[What the task requires]
Of the material below, the lines to be retyped are those from the line containing "Al 1.561 1.937 23.324" through the line containing "Relaxed structures from", inclusive; reproduce them exactly.

======== Task material ========

O 9.97 7.019 16.18
O 9.653 1.162 16.318
Al 9.32 10.363 16.314
Al 10.234 5.124 16.409
Al 0.047 8.396 16.458
O 4.269 7.288 16.671
Al 2.287 6.222 16.796
O 5.848 4.819 16.877
Al 4.338 10.276 17
O 1.61 7.881 17.137
Al 5.509 2.344 17.189
Al 7.635 4.568 17.315
O 0.726 5.437 17.314
O 5.33 0.665 17.396
O 7.257 2.77 17.395
O 7.314 7.11 17.457
Al 8.535 1.585 17.579
O 10.365 9.66 17.589
O 8.029 10.908 17.602
O 2.505 1.536 17.748
Al 2.542 3.369 17.778
Al 5.579 7.575 17.795
O 9.588 4.248 17.906
O 3.196 5.141 17.901
O 5.491 9.283 18.032
O 2.942 10.076 18.197
O 4.415 3.131 18.437
Al 4.911 4.934 18.452
Al 2.105 8.658 18.645
Al 6.841 10.221 18.665
O 1.169 3.497 18.946
Al 0.139 4.972 18.968
O 7.608 5.03 19.054
O 9.185 1.925 19.168
O 5.309 6.547 19.175
Al 7.957 6.89 19.214
Al 10.705 10.378 19.17
Al 2.706 0.522 19.255
O 9.697 6.729 19.25
O 7.628 8.802 19.482
O 0.867 0.616 19.562
Al 8.827 3.746 19.578
O 0.643 8.944 19.631
O 1.115 6.208 19.887
O 3.044 7.963 19.93
O 6.748 0.382 20.088
Al 0.992 2.287 20.22
Al 10.919 7.442 20.201
O 2.747 2.01 20.331
O 5.37 4.416 20.286
Al 3.969 3.236 20.437
O 9.496 10.596 20.433
O 10.272 4.191 20.532
O 3.817 10.69 20.516
Al 8.344 1.135 20.569
Al 2.665 6.377 20.743
O 7.905 2.95 20.906
Al 5.684 6.081 20.998
O 7.263 6.926 20.985
O 2.991 4.626 21.129
Al 3.967 8.945 21.13
Al 5.325 0.326 21.249
Al 7.182 8.667 21.177
O 5.088 2.252 21.45
O 5.65 9.387 21.527
Al 6.433 3.48 21.634
O 4.312 7.028 21.714
O 10.548 7.96 21.849
Al 9.921 9.65 21.883
O 0.522 2.434 21.955
O 8.293 0.906 22.363
Al 10.373 3.903 22.351
O 6.354 5.09 22.428
O 1.885 6.546 22.381
O 8.254 9.324 22.449
H 8.134 10.96 22.549
O 9.395 5.515 22.725
O 3.183 9.103 22.802
O 0.028 10.546 22.814
Al 2.528 4.754 22.897
O 5.294 0.413 23.044
O 2.97 3.043 23.246
Al 1.561 1.937 23.324
O 6.677 2.773 23.334
Al 7.736 5.745 23.337
Relaxed structures from a DFT study of interstitial H next to interstitial O in Al2O3 (R-3c)

They can include metastable forms, forms that only their symmetry keeps from distorting, and reference structures, such as a clean host or a free molecule. Many lattices were held, and may come from another functional. Learned potentials proposed many of the starting structures, and made any amorphous part.

A supercell with the defect (32 Al, 1 H and 49 O atoms, charge -1), relaxed in r2SCAN:
82
Lattice="4.7596 8.2438 0 9.5191 0 0 4.7596 -2.7479 -8.6642" pbc="T T T"
O 5.336 -1.984 -8.653
Al 11.955 4.054 -8.523
Al 14.285 -0.108 -8.441
Al 9.446 -0.011 -8.397
Al 16.651 4.122 -8.41
O 10.397 -1.375 -7.578
O 12.595 -0.125 -7.585
O 10.22 1.449 -7.565
O 15.015 1.499 -7.595
O 8.064 2.749 -7.571
O 12.824 2.721 -7.581
O 10.31 3.908 -7.616
O 14.994 4.019 -7.577
O 12.542 5.612 -7.607
O 17.356 5.622 -7.562
O 7.783 -0.132 -7.549
Al 9.619 5.477 -7.069
O 5.435 -0.939 -6.865
Al 14.225 5.496 -6.751
Al 7.126 1.397 -6.698
Al 11.887 1.363 -6.737
Al 9.524 2.752 -6.252
Al 14.276 2.751 -6.274
Al 11.866 -1.379 -6.238
Al 7.137 -1.298 -6.155
H 4.748 -0.871 -6.144
O 8.806 4.272 -5.474
O 8.789 -1.483 -5.415
O 11.159 0.13 -5.401
O 8.63 1.393 -5.385
O 13.377 1.386 -5.4
O 11.178 2.635 -5.409
O 6.406 2.665 -5.432
O 13.53 4.239 -5.433
O 10.982 5.501 -5.428
O 15.715 5.484 -5.435
O 3.89 -1.389 -5.216
O 6.488 0.207 -5.238
Al 7.155 4.134 -4.616
Al 11.892 4.131 -4.578
Al 9.527 -0.007 -4.487
Al 4.789 0.097 -4.428
Al 9.527 5.518 -4.168
Al 11.899 1.382 -4.085
Al 14.284 5.486 -4.102
Al 7.189 1.393 -4.029
O 7.868 2.923 -3.316
O 5.67 4.118 -3.259
O 10.441 4.137 -3.271
O 7.888 5.357 -3.281
O 15.036 6.943 -3.313
O 8.099 -0.008 -3.228
O 3.354 0.051 -3.227
O 5.522 1.301 -3.177
O 10.274 1.269 -3.196
O 12.63 2.87 -3.246
O 12.636 5.386 -3.249
O 10.278 6.99 -3.232
Al 7.167 6.824 -2.541
Al 4.754 2.768 -2.382
Al 9.489 2.782 -2.429
Al 11.945 6.888 -2.397
Al 4.766 -0.031 -1.872
Al 7.142 4.099 -1.939
Al 11.887 4.128 -1.936
Al 9.59 0.105 -1.685
O 1.894 -0.287 -1.299
O 8.523 1.62 -1.305
O 6.41 -0.123 -1.055
O 4.023 1.477 -1.062
O 6.158 2.778 -1.069
O 10.974 2.751 -1.1
O 3.996 4.001 -1.068
O 8.801 4.018 -1.1
O 6.419 5.538 -1.101
O 11.208 5.607 -1.077
O 8.69 6.793 -1.079
O 13.386 6.876 -1.056
Al 2.342 1.254 -0.363
Al 7.077 1.409 -0.257
Al 9.563 5.442 -0.239
Al 4.776 5.462 -0.247

A supercell with the defect (32 Al, 1 H and 49 O atoms, charge -1), relaxed in HSE06:
82
Lattice="4.7596 8.2438 0 9.5191 0 0 4.7596 -2.7479 -8.6642" pbc="T T T"
O 5.338 -1.982 -8.656
Al 11.956 4.053 -8.523
Al 14.285 -0.109 -8.441
Al 9.446 -0.011 -8.395
Al 16.651 4.122 -8.409
O 10.397 -1.376 -7.578
O 12.595 -0.125 -7.585
O 10.22 1.449 -7.565
O 15.015 1.499 -7.595
O 8.065 2.749 -7.571
O 12.824 2.721 -7.58
O 10.31 3.907 -7.617
O 14.995 4.019 -7.576
O 12.542 5.612 -7.608
O 17.358 5.622 -7.563
O 7.783 -0.132 -7.548
Al 9.62 5.475 -7.075
O 5.436 -0.944 -6.865
Al 14.225 5.496 -6.752
Al 7.125 1.397 -6.699
Al 11.887 1.364 -6.738
Al 14.276 2.751 -6.272
Al 11.867 -1.378 -6.236
Al 7.137 -1.298 -6.153
Al 9.522 2.752 -6.25
H 4.751 -0.878 -6.147
O 8.806 4.272 -5.473
O 8.788 -1.484 -5.416
O 11.159 0.13 -5.401
O 8.629 1.393 -5.385
O 13.376 1.387 -5.4
O 11.177 2.635 -5.408
O 6.406 2.665 -5.433
O 13.531 4.24 -5.433
O 10.983 5.501 -5.428
O 15.716 5.484 -5.435
O 3.894 -1.387 -5.217
O 6.486 0.207 -5.238
Al 7.155 4.134 -4.617
Al 11.892 4.131 -4.579
Al 9.526 -0.008 -4.487
Al 4.788 0.099 -4.427
Al 9.527 5.519 -4.169
Al 11.898 1.384 -4.084
Al 14.284 5.486 -4.101
Al 7.189 1.392 -4.028
O 7.867 2.923 -3.316
O 5.67 4.118 -3.259
O 10.441 4.138 -3.271
O 7.888 5.358 -3.281
O 15.034 6.944 -3.314
O 8.098 -0.008 -3.228
O 3.354 0.052 -3.227
O 5.521 1.301 -3.176
O 10.273 1.269 -3.195
O 12.63 2.871 -3.246
O 12.636 5.386 -3.249
O 10.277 6.991 -3.231
Al 7.166 6.825 -2.544
Al 4.755 2.768 -2.383
Al 9.49 2.782 -2.43
Al 11.945 6.889 -2.398
Al 4.766 -0.032 -1.869
Al 7.143 4.099 -1.938
Al 11.887 4.128 -1.935
Al 9.589 0.106 -1.683
O 1.893 -0.289 -1.3
O 8.524 1.621 -1.304
O 6.41 -0.124 -1.054
O 4.023 1.477 -1.061
O 6.158 2.778 -1.07
O 10.974 2.751 -1.1
O 3.997 4 -1.068
O 8.801 4.017 -1.1
O 6.419 5.537 -1.1
O 11.209 5.607 -1.077
O 8.69 6.793 -1.077
O 13.386 6.877 -1.057
Al 2.343 1.254 -0.364
Al 7.076 1.409 -0.257
Al 9.564 5.442 -0.24
Al 4.777 5.462 -0.248

A supercell with the defect (32 Al, 1 H and 49 O atoms, charge -1), relaxed in PBEsol:
82
Lattice="4.7596 8.2438 0 9.5191 0 0 4.7596 -2.7479 -8.6642" pbc="T T T"
O 5.323 -1.984 -8.653
Al 11.953 4.06 -8.519
Al 14.284 -0.11 -8.437
Al 9.447 -0.011 -8.396
Al 16.653 4.12 -8.408
O 10.397 -1.376 -7.578
O 7.78 -0.135 -7.555
O 12.594 -0.126 -7.586
O 10.22 1.449 -7.566
O 15.015 1.499 -7.595
O 8.066 2.746 -7.571
O 12.825 2.723 -7.582
O 10.312 3.904 -7.614
O 14.993 4.018 -7.577
O 12.539 5.614 -7.602
O 17.35 5.623 -7.561
Al 9.617 5.475 -7.059
O 5.437 -0.931 -6.86
Al 14.223 5.495 -6.753
Al 7.126 1.393 -6.698
Al 11.889 1.365 -6.741
Al 14.277 2.75 -6.272
Al 9.524 2.751 -6.251
Al 11.859 -1.378 -6.242
Al 7.136 -1.302 -6.155
H 4.717 -0.893 -6.13
O 8.808 4.278 -5.481
O 8.791 -1.484 -5.414
O 11.159 0.13 -5.402
O 8.63 1.393 -5.386
O 13.377 1.384 -5.402
O 11.18 2.632 -5.41
O 6.407 2.663 -5.43
O 13.532 4.239 -5.432
O 10.979 5.498 -5.432
O 15.712 5.485 -5.433
O 3.886 -1.391 -5.217
O 6.496 0.206 -5.233
Al 7.156 4.136 -4.621
Al 11.894 4.129 -4.581
Al 9.527 -0.005 -4.492
Al 4.797 0.099 -4.433
Al 9.531 5.517 -4.164
Al 11.901 1.38 -4.084
Al 14.284 5.488 -4.098
Al 7.194 1.396 -4.021
O 7.873 2.93 -3.321
O 5.674 4.118 -3.26
O 10.443 4.137 -3.272
O 7.892 5.355 -3.283
O 12.634 5.385 -3.251
O 15.033 6.95 -3.302
O 8.104 -0.009 -3.225
O 3.358 0.052 -3.227
O 5.526 1.3 -3.173
O 10.275 1.27 -3.2
O 12.631 2.871 -3.248
O 10.277 6.99 -3.235
Al 7.173 6.822 -2.538
Al 4.754 2.769 -2.383
Al 9.494 2.78 -2.431
Al 11.943 6.888 -2.398
Al 4.764 -0.028 -1.87
Al 7.145 4.097 -1.937
Al 11.887 4.128 -1.936
Al 9.589 0.099 -1.698
O 1.897 -0.279 -1.298
O 8.517 1.62 -1.319
O 6.409 -0.127 -1.056
O 4.024 1.48 -1.061
O 6.158 2.78 -1.067
O 10.973 2.752 -1.101
O 3.996 4 -1.069
O 8.803 4.015 -1.098
O 6.421 5.543 -1.105
O 11.208 5.608 -1.078
O 8.686 6.792 -1.084
O 13.383 6.873 -1.057
Al 2.339 1.263 -0.357
Al 7.079 1.405 -0.259
Al 4.777 5.462 -0.251
Al 9.563 5.443 -0.239

A supercell with the defect (32 Al, 1 H and 49 O atoms, charge -1), relaxed in RPBE:
82
Lattice="4.7596 8.2438 0 9.5191 0 0 4.7596 -2.7479 -8.6642" pbc="T T T"
O 5.323 -1.989 -8.647
Al 11.952 4.06 -8.518
Al 14.282 -0.107 -8.444
Al 9.446 -0.011 -8.396
Al 16.653 4.12 -8.407
O 10.392 -1.376 -7.577
O 7.781 -0.132 -7.555
O 12.594 -0.122 -7.589
O 10.221 1.445 -7.565
O 15.017 1.498 -7.597
O 8.062 2.746 -7.571
O 12.821 2.723 -7.582
O 10.314 3.907 -7.61
O 14.995 4.022 -7.578
O 12.541 5.611 -7.6
O 17.35 5.619 -7.558
Al 9.614 5.476 -7.047
O 5.436 -0.92 -6.863
Al 14.224 5.495 -6.753
Al 7.126 1.394 -6.698
Al 11.888 1.364 -6.741
Al 14.277 2.75 -6.273
Al 9.525 2.75 -6.251
Al 11.861 -1.379 -6.24
Al 7.14 -1.301 -6.155
H 4.732 -0.863 -6.145
O 8.806 4.274 -5.48
O 8.791 -1.48 -5.414
O 11.158 0.126 -5.403
O 8.635 1.391 -5.386
O 13.382 1.382 -5.403
O 11.178 2.635 -5.409
O 6.405 2.665 -5.43
O 13.529 4.235 -5.433
O 10.982 5.499 -5.435
O 15.716 5.484 -5.433
O 3.885 -1.396 -5.219
O 6.497 0.202 -5.23
Al 7.155 4.135 -4.621
Al 11.893 4.129 -4.582
Al 9.528 -0.006 -4.491
Al 4.797 0.095 -4.433
Al 9.53 5.517 -4.164
Al 11.902 1.38 -4.085
Al 14.284 5.488 -4.098
Al 7.195 1.394 -4.02
O 7.875 2.926 -3.323
O 5.669 4.117 -3.26
O 10.44 4.138 -3.273
O 7.894 5.356 -3.279
O 12.636 5.388 -3.252
O 15.034 6.946 -3.301
O 8.102 -0.01 -3.224
O 3.355 0.051 -3.229
O 5.528 1.303 -3.173
O 10.278 1.272 -3.2
O 12.634 2.867 -3.248
O 10.279 6.984 -3.235
Al 7.173 6.822 -2.539
Al 4.754 2.769 -2.383
Al 9.495 2.78 -2.433
Al 11.944 6.887 -2.397
Al 4.764 -0.028 -1.869
Al 7.145 4.097 -1.936
Al 11.887 4.128 -1.936
Al 9.589 0.098 -1.696
O 1.897 -0.276 -1.301
O 8.515 1.617 -1.319
O 6.408 -0.124 -1.055
O 4.022 1.477 -1.06
O 6.161 2.781 -1.067
O 10.977 2.752 -1.101
O 3.994 4.004 -1.069
O 8.801 4.018 -1.098
O 6.418 5.54 -1.103
O 11.206 5.604 -1.078
O 8.689 6.792 -1.084
O 13.387 6.871 -1.058
Al 2.338 1.262 -0.355
Al 7.078 1.405 -0.257
Al 9.563 5.443 -0.24
Al 4.777 5.462 -0.249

========

[Output for this exercise]
Al 1.561 1.937 23.324
O 6.677 2.773 23.334
Al 7.736 5.745 23.337
Relaxed structures from a DFT study of interstitial H next to interstitial O in Al2O3 (R-3c)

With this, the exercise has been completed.